**WHAT YOU HAVE TO DO**
For the entries below, print exactly the lines between the line holding "Nb3Ga2 deposited on" and the line holding "MoSi2 deposited on", inclusive, and nothing else.

--- DATA SECTION Enclosed Below ---

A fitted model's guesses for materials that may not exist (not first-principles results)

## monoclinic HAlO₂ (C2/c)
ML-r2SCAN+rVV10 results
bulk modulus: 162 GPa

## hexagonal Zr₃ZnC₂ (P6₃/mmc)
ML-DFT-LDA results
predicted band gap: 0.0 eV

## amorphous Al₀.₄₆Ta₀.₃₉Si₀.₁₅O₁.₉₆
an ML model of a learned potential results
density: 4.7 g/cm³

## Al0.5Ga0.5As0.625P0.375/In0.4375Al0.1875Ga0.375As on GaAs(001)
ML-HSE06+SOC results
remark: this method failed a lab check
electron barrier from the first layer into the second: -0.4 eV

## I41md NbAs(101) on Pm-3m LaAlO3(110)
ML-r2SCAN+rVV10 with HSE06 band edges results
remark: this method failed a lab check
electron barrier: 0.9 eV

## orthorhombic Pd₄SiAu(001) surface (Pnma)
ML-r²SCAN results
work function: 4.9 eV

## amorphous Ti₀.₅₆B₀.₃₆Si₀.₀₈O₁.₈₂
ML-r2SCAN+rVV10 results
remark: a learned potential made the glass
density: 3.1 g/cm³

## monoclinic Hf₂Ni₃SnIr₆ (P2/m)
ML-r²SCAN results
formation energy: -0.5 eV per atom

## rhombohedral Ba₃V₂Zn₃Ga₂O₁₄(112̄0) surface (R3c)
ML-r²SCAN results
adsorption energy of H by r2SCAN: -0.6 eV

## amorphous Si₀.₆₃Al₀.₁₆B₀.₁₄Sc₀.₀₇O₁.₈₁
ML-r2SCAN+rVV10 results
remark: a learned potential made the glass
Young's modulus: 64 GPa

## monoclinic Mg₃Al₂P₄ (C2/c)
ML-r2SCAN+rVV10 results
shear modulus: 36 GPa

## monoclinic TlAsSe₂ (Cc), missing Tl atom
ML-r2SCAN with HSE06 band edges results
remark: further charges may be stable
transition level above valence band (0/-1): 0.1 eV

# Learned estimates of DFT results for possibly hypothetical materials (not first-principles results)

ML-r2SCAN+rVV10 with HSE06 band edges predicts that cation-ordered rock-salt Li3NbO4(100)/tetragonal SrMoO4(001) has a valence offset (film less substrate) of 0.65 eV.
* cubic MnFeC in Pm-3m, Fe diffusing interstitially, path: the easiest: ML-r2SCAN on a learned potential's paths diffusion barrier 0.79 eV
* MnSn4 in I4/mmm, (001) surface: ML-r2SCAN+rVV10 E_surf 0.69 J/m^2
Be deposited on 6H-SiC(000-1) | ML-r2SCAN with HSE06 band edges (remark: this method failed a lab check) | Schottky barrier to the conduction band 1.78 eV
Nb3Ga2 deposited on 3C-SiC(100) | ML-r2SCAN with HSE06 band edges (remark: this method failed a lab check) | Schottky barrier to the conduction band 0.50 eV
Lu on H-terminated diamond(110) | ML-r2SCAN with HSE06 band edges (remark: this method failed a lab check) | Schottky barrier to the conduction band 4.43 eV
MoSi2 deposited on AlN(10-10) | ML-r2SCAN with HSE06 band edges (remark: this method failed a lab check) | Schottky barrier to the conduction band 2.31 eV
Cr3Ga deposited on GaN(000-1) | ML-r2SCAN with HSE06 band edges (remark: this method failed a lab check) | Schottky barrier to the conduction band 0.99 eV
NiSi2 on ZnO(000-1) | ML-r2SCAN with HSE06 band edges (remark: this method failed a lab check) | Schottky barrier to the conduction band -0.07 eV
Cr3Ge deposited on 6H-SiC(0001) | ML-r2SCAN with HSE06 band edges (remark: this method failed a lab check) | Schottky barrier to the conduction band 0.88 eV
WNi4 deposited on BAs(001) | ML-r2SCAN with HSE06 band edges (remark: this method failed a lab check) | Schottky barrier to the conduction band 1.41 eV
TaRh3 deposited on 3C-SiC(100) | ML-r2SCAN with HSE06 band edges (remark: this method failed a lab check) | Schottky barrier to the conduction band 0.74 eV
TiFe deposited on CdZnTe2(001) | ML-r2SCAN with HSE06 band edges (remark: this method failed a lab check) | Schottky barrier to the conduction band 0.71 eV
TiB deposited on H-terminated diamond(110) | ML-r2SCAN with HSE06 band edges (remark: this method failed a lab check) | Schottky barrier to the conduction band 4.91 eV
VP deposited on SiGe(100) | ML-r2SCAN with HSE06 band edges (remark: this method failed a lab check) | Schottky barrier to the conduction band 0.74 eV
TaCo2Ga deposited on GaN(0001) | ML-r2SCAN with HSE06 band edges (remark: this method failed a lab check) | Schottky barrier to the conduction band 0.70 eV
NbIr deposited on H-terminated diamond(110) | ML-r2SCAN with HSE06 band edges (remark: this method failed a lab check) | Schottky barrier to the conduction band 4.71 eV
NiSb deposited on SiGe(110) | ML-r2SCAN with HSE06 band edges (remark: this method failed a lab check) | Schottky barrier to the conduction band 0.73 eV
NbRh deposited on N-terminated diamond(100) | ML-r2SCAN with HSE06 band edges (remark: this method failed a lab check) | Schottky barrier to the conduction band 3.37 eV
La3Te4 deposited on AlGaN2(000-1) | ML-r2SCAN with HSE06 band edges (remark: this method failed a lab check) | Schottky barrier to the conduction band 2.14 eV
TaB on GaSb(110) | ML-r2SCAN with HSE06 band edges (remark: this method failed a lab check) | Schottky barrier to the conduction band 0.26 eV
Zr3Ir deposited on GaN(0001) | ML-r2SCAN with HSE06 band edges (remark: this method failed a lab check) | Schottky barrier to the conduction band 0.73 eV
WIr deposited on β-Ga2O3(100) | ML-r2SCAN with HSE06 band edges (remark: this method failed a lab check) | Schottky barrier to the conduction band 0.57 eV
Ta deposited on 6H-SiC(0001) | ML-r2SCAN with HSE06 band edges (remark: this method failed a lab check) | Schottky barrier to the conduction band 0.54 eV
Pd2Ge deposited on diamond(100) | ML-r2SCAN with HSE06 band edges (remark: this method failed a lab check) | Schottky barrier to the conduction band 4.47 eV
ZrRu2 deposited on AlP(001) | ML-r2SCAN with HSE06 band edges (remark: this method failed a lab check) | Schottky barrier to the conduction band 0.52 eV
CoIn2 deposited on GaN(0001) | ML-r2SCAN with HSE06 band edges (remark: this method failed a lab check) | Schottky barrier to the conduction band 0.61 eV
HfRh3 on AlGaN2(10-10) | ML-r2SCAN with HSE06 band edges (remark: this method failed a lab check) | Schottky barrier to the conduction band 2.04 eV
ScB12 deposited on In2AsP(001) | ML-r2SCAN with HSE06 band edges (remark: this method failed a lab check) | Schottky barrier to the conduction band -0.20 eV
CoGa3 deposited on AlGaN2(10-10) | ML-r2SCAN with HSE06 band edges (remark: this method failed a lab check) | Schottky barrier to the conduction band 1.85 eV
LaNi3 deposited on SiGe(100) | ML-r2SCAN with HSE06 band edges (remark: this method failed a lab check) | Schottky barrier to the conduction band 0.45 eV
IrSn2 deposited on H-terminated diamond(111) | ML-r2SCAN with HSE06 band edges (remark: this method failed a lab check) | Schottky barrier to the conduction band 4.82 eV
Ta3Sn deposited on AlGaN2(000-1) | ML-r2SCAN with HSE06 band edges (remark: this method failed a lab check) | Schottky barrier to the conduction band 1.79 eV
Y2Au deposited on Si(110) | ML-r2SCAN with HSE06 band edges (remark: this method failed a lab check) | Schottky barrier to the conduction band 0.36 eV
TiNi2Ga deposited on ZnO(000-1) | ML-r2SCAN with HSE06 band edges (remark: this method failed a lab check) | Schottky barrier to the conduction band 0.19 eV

--- End of Enclosed DATA SECTION ---

**SOLUTION FOR THIS EXERCISE**
Nb3Ga2 deposited on 3C-SiC(100) | ML-r2SCAN with HSE06 band edges (remark: this method failed a lab check) | Schottky barrier to the conduction band 0.50 eV
Lu on H-terminated diamond(110) | ML-r2SCAN with HSE06 band edges (remark: this method failed a lab check) | Schottky barrier to the conduction band 4.43 eV
MoSi2 deposited on AlN(10-10) | ML-r2SCAN with HSE06 band edges (remark: this method failed a lab check) | Schottky barrier to the conduction band 2.31 eV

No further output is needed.